> **ASSIGNED TASK**:
What lines in this listing contain the string "level"? Report each one by copying it.
=== INPUT ===
Properties predicted by machine learning for materials that may not exist (not first-principles results):

According to ML-DFT (r2SCAN), Pt₅NiZn₆ [Immm] has an interband ε2 at 1 eV of 15.0.
According to ML-DFT (r2SCAN), TaNb4Zr [C2/m] has an interband ε2 at 1 eV of 30.6.
According to ML-DFT (r2SCAN), Al₁₀Zn₂GePt₄ [P3̄m1] has an interband ε2 at 1 eV of 33.7.
According to ML-r2SCAN+rVV10, ThNbS₄ [P4̄m2] has an interband ε2 at 1 eV of 1.61.
According to ML-r2SCAN+rVV10, Dy₆RhP₂S₃ [C2/m] has an interband ε2 at 1 eV of 17.6.
According to ML-DFT (r2SCAN), Ba5Pt6O18 [Im-3] has an interband ε2 at 1 eV of 3.75.
At the ML-DFT (r2SCAN) level, ScHf4Zr3N8 [R-3m] shows an interband ε2 at 1 eV of 7.8.
At the ML-DFT (r2SCAN) level, ScV₂ [Fd3̄m] shows an interband ε2 at 1 eV of 34.6.
At the ML-DFT (r2SCAN) level, Mn₃In₃AlGe₂ [P6̄2m] shows an interband ε2 at 1 eV of 51.7.
At the ML-DFT (r2SCAN) level, CaZr₃Mo₄ [P4/mmm] shows an interband ε2 at 1 eV of 39.6.
At the ML-DFT (r2SCAN) level, Sc9In3N2 [P4/mmm] shows an interband ε2 at 1 eV of 20.5.
At the ML-DFT (r2SCAN) level, La3Mg14Sc6Sn7 [P2221] shows an interband ε2 at 1 eV of 32.9.
According to ML-DFT (r2SCAN), YNi₄Zn₃ [P4/mmm] has an interband ε2 at 1 eV of 38.9.
According to ML-DFT (r2SCAN), ZrRh₆Ga₅ [Cmmm] has an interband ε2 at 1 eV of 23.4.
At the ML-DFT (r2SCAN) level, ZrSn₅V₄ [P4/mmm] shows an interband ε2 at 1 eV of 31.6.
According to ML-DFT (r2SCAN), Ca3Sm6Mg3Sc4Sn3 [P21/m] has an interband ε2 at 1 eV of 32.4.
===
> **TASK SOLUTION**:
At the ML-DFT (r2SCAN) level, ScHf4Zr3N8 [R-3m] shows an interband ε2 at 1 eV of 7.8.
At the ML-DFT (r2SCAN) level, ScV₂ [Fd3̄m] shows an interband ε2 at 1 eV of 34.6.
At the ML-DFT (r2SCAN) level, Mn₃In₃AlGe₂ [P6̄2m] shows an interband ε2 at 1 eV of 51.7.
At the ML-DFT (r2SCAN) level, CaZr₃Mo₄ [P4/mmm] shows an interband ε2 at 1 eV of 39.6.
At the ML-DFT (r2SCAN) level, Sc9In3N2 [P4/mmm] shows an interband ε2 at 1 eV of 20.5.
At the ML-DFT (r2SCAN) level, La3Mg14Sc6Sn7 [P2221] shows an interband ε2 at 1 eV of 32.9.
At the ML-DFT (r2SCAN) level, ZrSn₅V₄ [P4/mmm] shows an interband ε2 at 1 eV of 31.6.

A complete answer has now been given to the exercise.